**Action item:**
Look for the string "Pnma" in the listing below and copy every line in which it appears.

++++++++++++++++++++

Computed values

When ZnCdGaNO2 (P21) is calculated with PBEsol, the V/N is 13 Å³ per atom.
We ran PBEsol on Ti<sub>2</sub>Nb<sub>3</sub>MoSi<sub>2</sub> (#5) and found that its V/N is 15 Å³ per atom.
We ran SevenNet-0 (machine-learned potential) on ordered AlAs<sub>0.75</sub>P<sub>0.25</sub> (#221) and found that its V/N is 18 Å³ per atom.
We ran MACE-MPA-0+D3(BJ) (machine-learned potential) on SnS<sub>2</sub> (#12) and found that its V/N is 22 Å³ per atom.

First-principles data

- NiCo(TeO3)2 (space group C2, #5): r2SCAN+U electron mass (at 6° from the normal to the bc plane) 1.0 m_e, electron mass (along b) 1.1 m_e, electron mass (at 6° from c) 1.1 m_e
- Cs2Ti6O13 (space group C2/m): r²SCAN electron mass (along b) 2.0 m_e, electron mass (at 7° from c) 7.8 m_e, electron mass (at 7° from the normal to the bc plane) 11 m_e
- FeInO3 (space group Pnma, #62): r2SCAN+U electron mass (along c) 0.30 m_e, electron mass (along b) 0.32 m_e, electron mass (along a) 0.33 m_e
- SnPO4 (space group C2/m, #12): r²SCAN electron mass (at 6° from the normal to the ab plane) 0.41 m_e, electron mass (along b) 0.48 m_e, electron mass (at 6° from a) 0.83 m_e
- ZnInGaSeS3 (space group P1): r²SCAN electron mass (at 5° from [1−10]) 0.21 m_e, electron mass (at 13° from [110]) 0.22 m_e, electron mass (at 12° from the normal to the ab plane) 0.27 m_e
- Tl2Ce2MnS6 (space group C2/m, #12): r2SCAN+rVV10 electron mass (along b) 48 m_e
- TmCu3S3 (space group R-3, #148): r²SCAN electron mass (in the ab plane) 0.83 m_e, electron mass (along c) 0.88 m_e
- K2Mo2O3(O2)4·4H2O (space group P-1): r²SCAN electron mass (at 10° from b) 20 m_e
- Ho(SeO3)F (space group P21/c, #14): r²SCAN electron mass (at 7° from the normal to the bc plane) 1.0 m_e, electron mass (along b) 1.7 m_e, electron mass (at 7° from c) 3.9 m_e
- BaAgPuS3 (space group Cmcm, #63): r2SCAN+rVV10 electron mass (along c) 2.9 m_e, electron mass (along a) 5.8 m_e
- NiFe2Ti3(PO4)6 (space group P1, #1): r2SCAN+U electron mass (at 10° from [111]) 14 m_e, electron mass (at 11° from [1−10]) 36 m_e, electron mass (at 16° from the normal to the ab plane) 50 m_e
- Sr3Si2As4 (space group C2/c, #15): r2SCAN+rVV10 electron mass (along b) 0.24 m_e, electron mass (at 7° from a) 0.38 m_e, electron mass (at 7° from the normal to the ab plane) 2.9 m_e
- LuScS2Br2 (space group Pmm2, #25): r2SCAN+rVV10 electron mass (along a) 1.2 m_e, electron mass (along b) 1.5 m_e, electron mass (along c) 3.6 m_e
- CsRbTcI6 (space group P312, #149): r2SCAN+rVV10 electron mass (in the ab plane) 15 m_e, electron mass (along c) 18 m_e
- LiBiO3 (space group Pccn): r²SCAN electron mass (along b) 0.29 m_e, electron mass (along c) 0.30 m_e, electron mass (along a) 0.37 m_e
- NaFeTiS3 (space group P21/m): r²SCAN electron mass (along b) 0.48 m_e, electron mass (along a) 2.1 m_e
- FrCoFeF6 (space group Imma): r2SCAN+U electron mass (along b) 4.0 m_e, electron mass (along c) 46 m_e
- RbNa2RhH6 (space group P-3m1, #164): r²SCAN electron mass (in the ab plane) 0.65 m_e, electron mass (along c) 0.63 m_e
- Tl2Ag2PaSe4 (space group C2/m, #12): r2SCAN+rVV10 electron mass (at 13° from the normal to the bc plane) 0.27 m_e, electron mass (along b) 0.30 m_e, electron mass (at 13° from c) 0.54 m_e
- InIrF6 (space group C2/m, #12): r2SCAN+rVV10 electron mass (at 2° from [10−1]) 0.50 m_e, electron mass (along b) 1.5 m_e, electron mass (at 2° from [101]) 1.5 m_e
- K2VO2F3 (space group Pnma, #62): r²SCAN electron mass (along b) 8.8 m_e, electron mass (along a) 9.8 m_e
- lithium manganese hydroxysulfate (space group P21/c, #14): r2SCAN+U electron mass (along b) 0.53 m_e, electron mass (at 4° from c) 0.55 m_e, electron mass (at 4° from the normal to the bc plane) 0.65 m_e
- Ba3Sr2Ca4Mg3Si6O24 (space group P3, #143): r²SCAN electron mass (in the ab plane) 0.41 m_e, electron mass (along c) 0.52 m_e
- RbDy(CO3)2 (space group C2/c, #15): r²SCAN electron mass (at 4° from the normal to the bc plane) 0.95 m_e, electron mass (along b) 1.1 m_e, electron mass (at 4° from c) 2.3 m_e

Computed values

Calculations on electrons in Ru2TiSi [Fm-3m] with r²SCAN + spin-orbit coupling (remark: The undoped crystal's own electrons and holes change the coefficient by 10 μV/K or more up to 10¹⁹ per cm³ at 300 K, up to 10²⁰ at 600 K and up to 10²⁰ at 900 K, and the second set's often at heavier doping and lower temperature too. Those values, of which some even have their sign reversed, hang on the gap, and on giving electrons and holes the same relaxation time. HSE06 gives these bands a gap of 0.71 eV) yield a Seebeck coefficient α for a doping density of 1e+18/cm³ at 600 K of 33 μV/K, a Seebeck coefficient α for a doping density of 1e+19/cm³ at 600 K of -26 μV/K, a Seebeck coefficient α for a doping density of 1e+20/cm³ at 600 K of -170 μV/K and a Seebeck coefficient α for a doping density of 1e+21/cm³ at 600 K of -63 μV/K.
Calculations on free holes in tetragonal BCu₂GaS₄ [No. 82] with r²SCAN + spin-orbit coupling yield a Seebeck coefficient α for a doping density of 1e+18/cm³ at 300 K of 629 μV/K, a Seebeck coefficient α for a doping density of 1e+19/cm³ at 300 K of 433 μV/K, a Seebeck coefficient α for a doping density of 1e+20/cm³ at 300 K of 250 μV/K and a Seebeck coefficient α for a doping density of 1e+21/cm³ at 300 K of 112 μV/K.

++++++++++++++++++++

**Output for this exercise:**
- FeInO3 (space group Pnma, #62): r2SCAN+U electron mass (along c) 0.30 m_e, electron mass (along b) 0.32 m_e, electron mass (along a) 0.33 m_e
- K2VO2F3 (space group Pnma, #62): r²SCAN electron mass (along b) 8.8 m_e, electron mass (along a) 9.8 m_e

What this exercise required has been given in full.